- Task directions: From the line that contains "Hf 1.135 2.059 5.014" to the last line of the data, every line is to be transcribed exactly; no other line is to be included.

▬▬▬▬▬▬▬▬▬▬

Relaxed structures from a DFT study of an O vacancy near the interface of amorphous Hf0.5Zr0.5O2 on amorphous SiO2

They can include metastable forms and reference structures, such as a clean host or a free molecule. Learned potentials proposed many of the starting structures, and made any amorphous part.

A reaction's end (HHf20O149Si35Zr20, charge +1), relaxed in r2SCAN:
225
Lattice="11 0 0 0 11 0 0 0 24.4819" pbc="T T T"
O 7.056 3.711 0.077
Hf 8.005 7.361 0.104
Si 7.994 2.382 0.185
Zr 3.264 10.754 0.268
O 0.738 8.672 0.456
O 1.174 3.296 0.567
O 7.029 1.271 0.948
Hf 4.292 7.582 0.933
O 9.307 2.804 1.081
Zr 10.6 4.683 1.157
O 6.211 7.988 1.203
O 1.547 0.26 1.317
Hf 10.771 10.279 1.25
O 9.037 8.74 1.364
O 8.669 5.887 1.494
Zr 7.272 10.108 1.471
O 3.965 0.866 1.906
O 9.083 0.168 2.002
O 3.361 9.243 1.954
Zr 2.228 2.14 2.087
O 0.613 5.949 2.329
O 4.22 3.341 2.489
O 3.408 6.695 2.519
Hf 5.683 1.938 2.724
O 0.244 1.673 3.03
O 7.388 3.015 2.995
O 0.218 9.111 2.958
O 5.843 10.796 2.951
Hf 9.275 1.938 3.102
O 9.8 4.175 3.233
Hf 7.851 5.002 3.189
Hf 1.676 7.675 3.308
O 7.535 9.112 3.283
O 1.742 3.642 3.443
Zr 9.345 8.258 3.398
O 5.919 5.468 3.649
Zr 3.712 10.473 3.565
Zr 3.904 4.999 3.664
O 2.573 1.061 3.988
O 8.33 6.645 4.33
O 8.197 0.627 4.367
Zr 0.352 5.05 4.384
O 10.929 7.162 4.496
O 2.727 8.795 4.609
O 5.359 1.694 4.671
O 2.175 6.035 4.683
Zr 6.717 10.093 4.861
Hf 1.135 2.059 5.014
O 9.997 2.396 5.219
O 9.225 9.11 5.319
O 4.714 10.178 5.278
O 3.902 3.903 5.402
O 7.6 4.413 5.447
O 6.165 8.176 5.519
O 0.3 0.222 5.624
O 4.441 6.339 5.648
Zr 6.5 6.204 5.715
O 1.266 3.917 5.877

▬▬▬▬▬▬▬▬▬▬

- Completed exercise:
Hf 1.135 2.059 5.014
O 9.997 2.396 5.219
O 9.225 9.11 5.319
O 4.714 10.178 5.278
O 3.902 3.903 5.402
O 7.6 4.413 5.447
O 6.165 8.176 5.519
O 0.3 0.222 5.624
O 4.441 6.339 5.648
Zr 6.5 6.204 5.715
O 1.266 3.917 5.877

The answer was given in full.